GOAL OF THE EXERCISE: Below are entries. Reproduce exactly the lines between the line holding "Se -2.282 7.075 17.822" and the line holding "Mg -4.632 10.221 20.58", inclusive, and only those.

GIVEN DATA:
Relaxed structures: Fm-3m MgSe(100) on Pm-3m PbTiO3(100)

5 cells of MgSe(100) on 5 of PbTiO3(100), with [03-1] along [012]; the film is strained by +1.9% and +1.9% in the plane and −0.9% along its normal. The learned potential PET-MAD placed the film on the substrate, for up to three pairs of terminations. DFT then relaxed up to 6 Å on each side of the interface, with the rest of the substrate held and the rest of the film rigid, and the same atoms of each slab alone.

The interface (35 Mg, 75 O, 25 Pb, 35 Se and 25 Ti atoms), relaxed in r2SCAN+rVV10:
195
Lattice="3.9296 7.8592 0 -7.8592 3.9296 0 0 0 50.4" pbc="T T F"
O -2.101 1.958 6.923
Pb -7.421 3.977 6.938
Pb -3.491 3.977 6.938
Pb 0.438 3.977 6.938
O -6.03 5.888 6.923
O -2.101 5.888 6.923
O 1.829 5.888 6.923
Pb -3.491 7.907 6.938
Pb 0.438 7.907 6.938
O -2.101 9.817 6.923
O -0.039 1.934 8.844
Ti -1.837 1.986 8.797
O -6.017 3.921 8.806
O -2.087 3.921 8.806
O 1.842 3.921 8.806
Ti -5.766 5.916 8.797
O -3.969 5.864 8.844
Ti -1.837 5.916 8.797
O -0.039 5.864 8.844
Ti 2.093 5.916 8.797
O -2.087 7.851 8.806
O 1.842 7.851 8.806
O -3.969 9.793 8.844
Ti -1.837 9.846 8.797
O -0.039 9.793 8.844
O -2.051 1.951 10.82
O -5.981 5.88 10.82
O -2.051 5.88 10.82
O 1.879 5.88 10.82
O -2.051 9.81 10.82
Pb -7.649 3.962 10.852
Pb -3.72 3.962 10.852
Pb 0.21 3.962 10.852
Pb -3.72 7.891 10.852
Pb 0.21 7.891 10.852
O -3.93 1.965 12.78
Ti -1.965 1.965 12.78
O 0 1.965 12.78
O -5.894 3.93 12.78
O -1.965 3.93 12.78
O 1.965 3.93 12.78
Ti -5.894 5.894 12.78
O -3.93 5.894 12.78
Ti -1.965 5.894 12.78
O 0 5.894 12.78
Ti 1.965 5.894 12.78
O -1.965 7.859 12.78
O 1.965 7.859 12.78
O -3.93 9.824 12.78
Ti -1.965 9.824 12.78
Pb 0 0 14.745
O -1.965 1.965 14.745
Pb -3.93 3.93 14.745
Pb 0 3.93 14.745
O -5.894 5.894 14.745
O -1.965 5.894 14.745
O 1.965 5.894 14.745
Pb -3.93 7.859 14.745
Pb 0 7.859 14.745
O -1.965 9.824 14.745
O -3.93 1.965 16.71
Ti -1.965 1.965 16.71
O 0 1.965 16.71
O -5.894 3.93 16.71
O -1.965 3.93 16.71
O 1.965 3.93 16.71
Ti -5.894 5.894 16.71
O -3.93 5.894 16.71
Ti -1.965 5.894 16.71
O 0 5.894 16.71
Ti 1.965 5.894 16.71
O -1.965 7.859 16.71
O 1.965 7.859 16.71
O -3.93 9.824 16.71
Ti -1.965 9.824 16.71
Pb 0 0 18.675
O -1.965 1.965 18.675
Pb -3.93 3.93 18.675
Pb 0 3.93 18.675
O -5.894 5.894 18.675
O -1.965 5.894 18.675
O 1.965 5.894 18.675
Pb -3.93 7.859 18.675
Pb 0 7.859 18.675
O -1.965 9.824 18.675
Ti -2.038 1.918 20.619
O -3.879 2.028 20.588
O 0.025 2.047 20.598
O -5.87 3.984 20.615
O -1.884 3.966 20.599
Ti -5.971 5.832 20.622
Ti 1.915 5.826 20.623
Ti -2.01 5.861 20.625
O 0.036 5.909 20.603
O -5.861 7.888 20.589
O -1.926 7.858 20.602
Ti -2.035 9.741 20.57
O -3.919 9.853 20.622
O -3.89 5.92 20.708
O 2 7.895 20.693
O -1.86 9.873 22.436
Pb -0.101 3.875 22.518
O -1.831 2.193 22.68
Pb -3.981 3.879 22.657
O -1.768 5.785 22.703
O 1.886 5.768 22.702
O -6.03 6.072 22.685
Pb -4.07 7.736 22.717
Pb 3.785 7.787 22.704
Pb 0.006 7.657 22.821
Ti -2.007 9.745 24.208
O -3.935 2.034 24.337
O -5.895 3.92 24.273
O -1.912 7.911 24.305
O -3.849 9.848 24.25
O -3.929 5.919 24.382
O 2.02 7.963 24.386
Ti -2.102 1.895 24.551
Ti -6.036 5.723 24.553
Ti 2.011 5.733 24.621
Ti -2.138 5.873 24.586
O 0.022 1.855 25.011
O 0.243 6.095 25.019
O -5.683 7.844 24.992
O -2.066 4.086 25.059
Mg -0.157 1.313 27.1
Mg -2.526 4.144 27.125
Se -5.35 4.756 27.15
Mg 0.28 6.588 27.059
Se -2.363 7.046 27.134
Mg -5.125 7.628 27.069
Se -4.646 10.3 27.114
Se 0.901 9.36 27.182
Se 0.101 3.94 27.489
Mg -1.846 9.878 27.506
Se -0.28 1.126 29.906
Mg -2.981 1.553 29.926
Se -2.724 4.294 29.904
Mg -5.409 4.806 29.911
Mg 3.143 6.303 29.898
Se 0.442 6.735 29.897
Mg -2.295 6.997 29.911
Se -4.97 7.502 29.903
Mg 0.093 3.937 30.003
Se -1.891 9.82 29.972
Mg -0.312 1.181 32.623
Se -3.063 1.573 32.623
Se 0.081 3.931 32.623
Mg -2.67 4.324 32.623
Se -5.421 4.717 32.623
Mg 0.474 6.682 32.623
Se -2.277 7.075 32.623
Mg -5.028 7.468 32.623
Mg -1.884 9.826 32.623
Se -4.635 10.219 32.623
Se -0.312 1.181 35.324
Mg -3.063 1.573 35.324
Mg 0.081 3.931 35.324
Se -2.67 4.324 35.324
Mg -5.421 4.717 35.324
Se 0.474 6.682 35.324
Mg -2.277 7.075 35.324
Se -5.028 7.468 35.324
Se -1.884 9.826 35.324
Mg -4.635 10.219 35.324
Mg -0.312 1.181 38.026
Se -3.063 1.573 38.026
Se 0.081 3.931 38.026
Mg -2.67 4.324 38.026
Se -5.421 4.717 38.026
Mg 0.474 6.682 38.026
Se -2.277 7.075 38.026
Mg -5.028 7.468 38.026
Mg -1.884 9.826 38.026
Se -4.635 10.219 38.026
Se -0.312 1.177 40.688
Se -2.669 4.321 40.688
Se 0.474 6.679 40.688
Se -5.027 7.465 40.688
Se -1.884 9.822 40.688
Mg -3.056 1.576 40.784
Mg 0.088 3.934 40.784
Mg -5.414 4.72 40.784
Mg -2.27 7.077 40.784
Mg -4.628 10.221 40.784
Mg -0.307 1.182 43.295
Mg -2.664 4.325 43.295
Mg 0.479 6.683 43.295
Mg -5.022 7.469 43.295
Mg -1.878 9.827 43.295
Se -3.059 1.57 43.497
Se 0.084 3.928 43.497
Se -5.417 4.713 43.497
Se -2.273 7.071 43.497
Se -4.631 10.215 43.497

The strained slab of Fm-3m MgSe(100) alone (35 Mg and 35 Se atoms), relaxed in r2SCAN+rVV10:
70
Lattice="3.9296 7.8592 0 -7.8592 3.9296 0 0 0 30.24" pbc="T T F"
Se -3.067 1.571 6.931
Se 0.077 3.929 6.931
Se -5.425 4.715 6.931
Se -2.281 7.073 6.931
Se -4.639 10.216 6.931
Mg -0.315 1.181 7.153
Mg -2.673 4.323 7.153
Mg 0.471 6.681 7.153
Mg -5.03 7.468 7.153
Mg -1.888 9.825 7.153
Se -0.316 1.179 9.748
Mg -3.067 1.572 9.66
Mg 0.077 3.93 9.66
Se -2.674 4.322 9.748
Mg -5.425 4.716 9.66
Se 0.469 6.68 9.748
Mg -2.281 7.073 9.66
Se -5.032 7.466 9.748
Se -1.888 9.824 9.748
Mg -4.638 10.217 9.66
Mg -0.317 1.18 12.419
Se -3.068 1.573 12.419
Se 0.076 3.931 12.419
Mg -2.675 4.324 12.419
Se -5.426 4.717 12.419
Mg 0.469 6.682 12.419
Se -2.282 7.075 12.419
Mg -5.033 7.468 12.419
Mg -1.889 9.825 12.419
Se -4.64 10.219 12.419
Se -0.317 1.18 15.121
Mg -3.068 1.573 15.121
Mg 0.076 3.931 15.121
Se -2.675 4.324 15.121
Mg -5.426 4.717 15.121
Se 0.469 6.682 15.121
Mg -2.282 7.075 15.121
Se -5.033 7.468 15.121
Se -1.889 9.825 15.121
Mg -4.64 10.219 15.121
Mg -0.317 1.18 17.822
Se -3.068 1.573 17.822
Se 0.076 3.931 17.822
Mg -2.675 4.324 17.822
Se -5.426 4.717 17.822
Mg 0.469 6.682 17.822
Se -2.282 7.075 17.822
Mg -5.033 7.468 17.822
Mg -1.889 9.825 17.822
Se -4.64 10.219 17.822
Se -0.316 1.177 20.485
Se -2.674 4.321 20.485
Se 0.47 6.678 20.485
Se -5.032 7.464 20.485
Se -1.888 9.822 20.485
Mg -3.061 1.576 20.58
Mg 0.083 3.933 20.58
Mg -5.418 4.719 20.58
Mg -2.275 7.077 20.58
Mg -4.632 10.221 20.58
Mg -0.311 1.182 23.091
Mg -2.669 4.325 23.091
Mg 0.475 6.683 23.091
Mg -5.027 7.469 23.091
Mg -1.883 9.827 23.091
Se -3.064 1.57 23.294
Se 0.079 3.928 23.294
Se -5.422 4.713 23.294
Se -2.278 7.071 23.294
Se -4.636 10.215 23.294

The interface (35 Mg, 75 O, 25 Pb, 35 Se and 25 Ti atoms), relaxed in r2SCAN+rVV10:
195
Lattice="3.9296 7.8592 0 -7.8592 3.9296 0 0 0 50.4" pbc="T T F"
O -3.872 2.022 6.612
O 0.057 2.022 6.612
O -5.832 3.98 6.616
O -1.902 3.98 6.616
O -3.872 5.951 6.612
O 0.057 5.951 6.612
O -5.832 7.91 6.616
O -1.902 7.91 6.616
O 2.028 7.91 6.616
O -3.872 9.881 6.612
Ti -2.044 1.895 6.756
Ti -5.974 5.824 6.756
Ti -2.044 5.824 6.756
Ti 1.885 5.824 6.756
Ti -2.044 9.754 6.756
Pb -4.052 3.829 8.448
Pb -0.123 3.828 8.448
Pb -4.052 7.758 8.448
Pb -0.123 7.758 8.448
Pb 3.807 7.758 8.448
O -1.912 2.011 8.581
O -5.841 5.941 8.581
O -1.912 5.941 8.581
O 2.018 5.941 8.581
O -1.912 9.871 8.581
Ti -2.035 1.903 10.601
O -3.887 2.012 10.579
O 0.042 2.012 10.579
O -5.838 3.965 10.581
O -1.908 3.965 10.581
Ti -5.965 5.833 10.601
Ti -2.035 5.833 10.601
Ti 1.895 5.833 10.601
O -3.887 5.941 10.579
O 0.043 5.941 10.579
O -5.838 7.894 10.581
O -1.908 7.894 10.581
O 2.021 7.894 10.581
Ti -2.035 9.762 10.601
O -3.887 9.871 10.579
Pb 0 0 12.521
O -1.965 1.965 12.521
Pb -3.93 3.93 12.521
Pb 0 3.93 12.521
O -5.894 5.894 12.521
O -1.965 5.894 12.521
O 1.965 5.894 12.521
Pb -3.93 7.859 12.521
Pb 0 7.859 12.521
O -1.965 9.824 12.521
O -3.93 1.965 14.486
Ti -1.965 1.965 14.486
O 0 1.965 14.486
O -5.894 3.93 14.486
O -1.965 3.93 14.486
O 1.965 3.93 14.486
Ti -5.894 5.894 14.486
O -3.93 5.894 14.486
Ti -1.965 5.894 14.486
O 0 5.894 14.486
Ti 1.965 5.894 14.486
O -1.965 7.859 14.486
O 1.965 7.859 14.486
O -3.93 9.824 14.486
Ti -1.965 9.824 14.486
Pb 0 0 16.451
O -1.965 1.965 16.451
Pb -3.93 3.93 16.451
Pb 0 3.93 16.451
O -5.894 5.894 16.451
O -1.965 5.894 16.451
O 1.965 5.894 16.451
Pb -3.93 7.859 16.451
Pb 0 7.859 16.451
O -1.965 9.824 16.451
O -3.93 1.965 18.416
Ti -1.965 1.965 18.416
O 0 1.965 18.416
O -5.894 3.93 18.416
O -1.965 3.93 18.416
O 1.965 3.93 18.416
Ti -5.894 5.894 18.416
O -3.93 5.894 18.416
Ti -1.965 5.894 18.416
O 0 5.894 18.416
Ti 1.965 5.894 18.416
O -1.965 7.859 18.416
O 1.965 7.859 18.416
O -3.93 9.824 18.416
Ti -1.965 9.824 18.416
Pb -3.869 3.919 20.303
Pb 3.733 7.95 20.328
O -1.89 1.977 20.351
Pb -0.149 4.101 20.372
O -5.873 5.843 20.439
O -1.98 5.772 20.37
O 2.076 5.81 20.369
Pb -0.144 7.993 20.431
Pb -3.915 8.086 20.36
O -1.981 9.796 20.364
Ti -5.92 5.915 22.23
O -1.898 7.808 22.243
O 1.999 7.851 22.238
O 0.051 5.774 22.271
O 0.004 9.807 22.251
O -1.853 3.906 22.404
Ti 1.925 6.04 22.387
O -3.912 9.691 22.408
Ti -2.061 2.036 22.489
Ti -2.05 5.971 22.469
Ti -2.001 9.892 22.487
O 0.073 1.869 22.568
O -5.87 3.929 22.614
O -3.958 5.789 22.624
O -5.843 7.74 22.564
Pb -0.062 4.207 24.143
O -2.031 1.792 24.272
O -1.7 5.938 24.26
O 1.935 5.855 24.252
Pb -0.148 7.967 24.346
Pb -4.227 8.205 24.301
O -1.854 9.585 24.269
Pb -0.029 0.427 24.42
Pb -4.203 4.189 24.409
O -5.916 5.586 25.028
Mg -5.918 5.728 26.997
Se -0.82 2.068 27.451
Se -3.102 5.249 27.46
Se 0.009 7.592 27.465
Se -5.525 8.418 27.464
Se -2.346 10.672 27.458
Mg -3.51 2.497 27.691
Mg -0.43 4.831 27.702
Mg 2.775 7.159 27.69
Mg -2.734 8.001 27.705
Mg -0.723 2.056 30.179
Mg -3.201 5.235 30.186
Se -5.891 5.618 30.186
Mg 0.004 7.586 30.231
Mg -5.511 8.309 30.194
Mg -2.34 10.778 30.166
Se -3.517 2.465 30.265
Se -0.399 4.837 30.266
Se 2.742 7.174 30.264
Se -2.742 7.977 30.273
Se -0.78 2.073 32.932
Mg -3.531 2.466 32.932
Mg -0.387 4.824 32.932
Se -3.138 5.217 32.932
Mg -5.888 5.61 32.932
Mg 2.757 7.182 32.932
Se 0.006 7.575 32.932
Mg -2.745 7.968 32.932
Se -5.496 8.361 32.932
Se -2.352 10.719 32.932
Mg -0.78 2.073 35.633
Se -3.531 2.466 35.633
Se -0.387 4.824 35.633
Mg -3.138 5.217 35.633
Se -5.888 5.61 35.633
Se 2.757 7.182 35.633
Mg 0.006 7.575 35.633
Se -2.745 7.968 35.633
Mg -5.496 8.361 35.633
Mg -2.352 10.719 35.633
Se -0.78 2.073 38.334
Mg -3.531 2.466 38.334
Mg -0.387 4.824 38.334
Se -3.138 5.217 38.334
Mg -5.888 5.61 38.334
Mg 2.757 7.182 38.334
Se 0.006 7.575 38.334
Mg -2.745 7.968 38.334
Se -5.496 8.361 38.334
Se -2.352 10.719 38.334
Se -3.53 2.463 40.997
Se -0.386 4.821 40.997
Se -5.888 5.607 40.997
Se 2.757 7.178 40.997
Se -2.744 7.964 40.997
Mg -0.773 2.076 41.093
Mg -3.131 5.219 41.093
Mg 0.013 7.577 41.093
Mg -5.488 8.363 41.093
Mg -2.345 10.721 41.093
Mg -3.525 2.468 43.603
Mg -0.381 4.825 43.603
Mg -5.883 5.611 43.603
Mg 2.762 7.183 43.603
Mg -2.739 7.969 43.603
Se -0.776 2.07 43.806
Se -3.134 5.213 43.806
Se 0.01 7.571 43.806
Se -5.492 8.357 43.806
Se -2.348 10.715 43.806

SOLUTION TO THE EXERCISE:
Se -2.282 7.075 17.822
Mg -5.033 7.468 17.822
Mg -1.889 9.825 17.822
Se -4.64 10.219 17.822
Se -0.316 1.177 20.485
Se -2.674 4.321 20.485
Se 0.47 6.678 20.485
Se -5.032 7.464 20.485
Se -1.888 9.822 20.485
Mg -3.061 1.576 20.58
Mg 0.083 3.933 20.58
Mg -5.418 4.719 20.58
Mg -2.275 7.077 20.58
Mg -4.632 10.221 20.58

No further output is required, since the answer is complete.